Task requirements ->
Every line below that includes "thermodynamic" counts toward the total. Report that total alone.
*** Opening Records to process ***
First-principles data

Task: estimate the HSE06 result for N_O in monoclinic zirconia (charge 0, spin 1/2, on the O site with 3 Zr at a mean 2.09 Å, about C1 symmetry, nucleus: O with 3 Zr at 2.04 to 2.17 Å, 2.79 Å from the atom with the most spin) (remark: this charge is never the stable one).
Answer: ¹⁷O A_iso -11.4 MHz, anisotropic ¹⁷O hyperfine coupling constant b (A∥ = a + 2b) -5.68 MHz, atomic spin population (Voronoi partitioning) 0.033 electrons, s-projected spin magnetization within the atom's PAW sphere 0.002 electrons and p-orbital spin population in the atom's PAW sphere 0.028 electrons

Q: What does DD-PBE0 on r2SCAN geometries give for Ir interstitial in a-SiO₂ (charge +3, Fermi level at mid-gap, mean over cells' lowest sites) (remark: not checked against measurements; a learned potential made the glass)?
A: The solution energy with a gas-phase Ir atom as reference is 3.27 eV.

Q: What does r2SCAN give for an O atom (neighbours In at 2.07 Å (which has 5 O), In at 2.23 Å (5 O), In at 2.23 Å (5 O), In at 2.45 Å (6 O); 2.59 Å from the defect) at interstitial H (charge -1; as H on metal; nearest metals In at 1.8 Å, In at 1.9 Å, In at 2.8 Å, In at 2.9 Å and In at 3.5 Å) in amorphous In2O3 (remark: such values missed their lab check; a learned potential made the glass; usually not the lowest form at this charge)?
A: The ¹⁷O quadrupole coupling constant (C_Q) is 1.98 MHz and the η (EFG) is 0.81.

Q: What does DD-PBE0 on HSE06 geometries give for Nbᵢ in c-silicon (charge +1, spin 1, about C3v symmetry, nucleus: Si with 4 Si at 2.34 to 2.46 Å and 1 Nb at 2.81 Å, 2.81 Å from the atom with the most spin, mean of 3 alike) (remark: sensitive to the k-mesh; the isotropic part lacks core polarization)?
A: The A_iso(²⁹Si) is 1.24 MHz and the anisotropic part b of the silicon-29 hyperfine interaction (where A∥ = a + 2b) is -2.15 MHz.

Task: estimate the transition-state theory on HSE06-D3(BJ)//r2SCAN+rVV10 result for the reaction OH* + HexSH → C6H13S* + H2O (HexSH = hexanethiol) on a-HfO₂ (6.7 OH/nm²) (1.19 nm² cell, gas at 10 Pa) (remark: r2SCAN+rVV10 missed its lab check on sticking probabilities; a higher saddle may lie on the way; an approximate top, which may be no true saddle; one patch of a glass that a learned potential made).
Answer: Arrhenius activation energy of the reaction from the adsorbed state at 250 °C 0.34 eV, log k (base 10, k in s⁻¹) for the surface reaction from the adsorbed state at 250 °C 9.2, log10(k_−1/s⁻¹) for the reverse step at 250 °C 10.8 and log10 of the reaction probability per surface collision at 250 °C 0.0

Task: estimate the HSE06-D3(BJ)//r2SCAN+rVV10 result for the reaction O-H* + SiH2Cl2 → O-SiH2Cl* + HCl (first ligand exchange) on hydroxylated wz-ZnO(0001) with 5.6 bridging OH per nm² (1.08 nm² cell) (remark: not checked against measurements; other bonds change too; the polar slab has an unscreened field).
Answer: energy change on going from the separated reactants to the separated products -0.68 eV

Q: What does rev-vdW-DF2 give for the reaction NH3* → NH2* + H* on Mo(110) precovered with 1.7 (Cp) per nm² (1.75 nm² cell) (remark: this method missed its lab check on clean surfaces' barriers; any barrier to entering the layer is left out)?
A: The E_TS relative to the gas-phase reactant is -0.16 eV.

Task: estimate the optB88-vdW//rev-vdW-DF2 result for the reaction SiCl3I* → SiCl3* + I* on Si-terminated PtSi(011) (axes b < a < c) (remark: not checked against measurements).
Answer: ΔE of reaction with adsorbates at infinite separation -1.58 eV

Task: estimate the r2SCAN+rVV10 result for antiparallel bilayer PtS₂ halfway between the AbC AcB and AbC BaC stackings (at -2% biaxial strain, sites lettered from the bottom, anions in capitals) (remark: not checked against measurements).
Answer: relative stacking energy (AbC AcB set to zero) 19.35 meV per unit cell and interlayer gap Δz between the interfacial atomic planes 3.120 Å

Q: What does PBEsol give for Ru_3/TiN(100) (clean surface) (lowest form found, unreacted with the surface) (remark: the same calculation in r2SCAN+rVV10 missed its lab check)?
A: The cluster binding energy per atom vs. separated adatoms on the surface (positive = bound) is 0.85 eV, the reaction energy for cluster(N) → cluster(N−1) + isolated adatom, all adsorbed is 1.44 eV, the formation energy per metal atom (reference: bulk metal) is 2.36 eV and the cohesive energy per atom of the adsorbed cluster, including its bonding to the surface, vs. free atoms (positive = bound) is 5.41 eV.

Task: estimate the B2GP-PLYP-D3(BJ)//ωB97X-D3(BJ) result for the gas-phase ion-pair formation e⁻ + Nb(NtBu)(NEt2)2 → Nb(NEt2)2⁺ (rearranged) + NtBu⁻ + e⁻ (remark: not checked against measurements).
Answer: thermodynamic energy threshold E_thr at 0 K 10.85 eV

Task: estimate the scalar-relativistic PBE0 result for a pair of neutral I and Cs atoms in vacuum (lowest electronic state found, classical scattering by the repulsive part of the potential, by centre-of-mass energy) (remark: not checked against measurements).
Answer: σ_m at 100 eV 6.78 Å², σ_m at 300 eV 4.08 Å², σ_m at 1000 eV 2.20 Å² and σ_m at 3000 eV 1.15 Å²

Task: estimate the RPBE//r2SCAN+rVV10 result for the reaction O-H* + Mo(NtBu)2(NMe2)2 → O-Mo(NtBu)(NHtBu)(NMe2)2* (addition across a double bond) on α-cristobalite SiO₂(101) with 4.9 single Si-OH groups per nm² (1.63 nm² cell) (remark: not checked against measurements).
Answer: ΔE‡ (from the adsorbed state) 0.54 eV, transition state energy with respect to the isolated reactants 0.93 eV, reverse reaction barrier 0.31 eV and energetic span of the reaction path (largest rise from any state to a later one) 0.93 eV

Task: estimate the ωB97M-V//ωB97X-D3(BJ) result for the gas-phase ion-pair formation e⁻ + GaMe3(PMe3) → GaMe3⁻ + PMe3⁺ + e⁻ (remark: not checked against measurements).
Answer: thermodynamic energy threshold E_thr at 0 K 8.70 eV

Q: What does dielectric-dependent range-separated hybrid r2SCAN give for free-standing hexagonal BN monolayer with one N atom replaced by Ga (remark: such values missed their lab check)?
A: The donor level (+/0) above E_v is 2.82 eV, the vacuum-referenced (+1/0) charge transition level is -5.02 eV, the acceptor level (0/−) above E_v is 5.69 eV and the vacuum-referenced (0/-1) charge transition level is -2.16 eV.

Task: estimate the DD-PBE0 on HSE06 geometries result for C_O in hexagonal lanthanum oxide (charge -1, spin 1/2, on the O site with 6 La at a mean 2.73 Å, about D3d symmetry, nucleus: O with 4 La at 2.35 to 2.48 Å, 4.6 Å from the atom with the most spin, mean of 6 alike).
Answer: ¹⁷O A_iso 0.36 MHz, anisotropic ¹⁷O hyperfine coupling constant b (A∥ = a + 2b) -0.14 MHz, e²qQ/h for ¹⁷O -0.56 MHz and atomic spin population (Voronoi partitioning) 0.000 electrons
*** Closing Records to process ***
Reply ->
2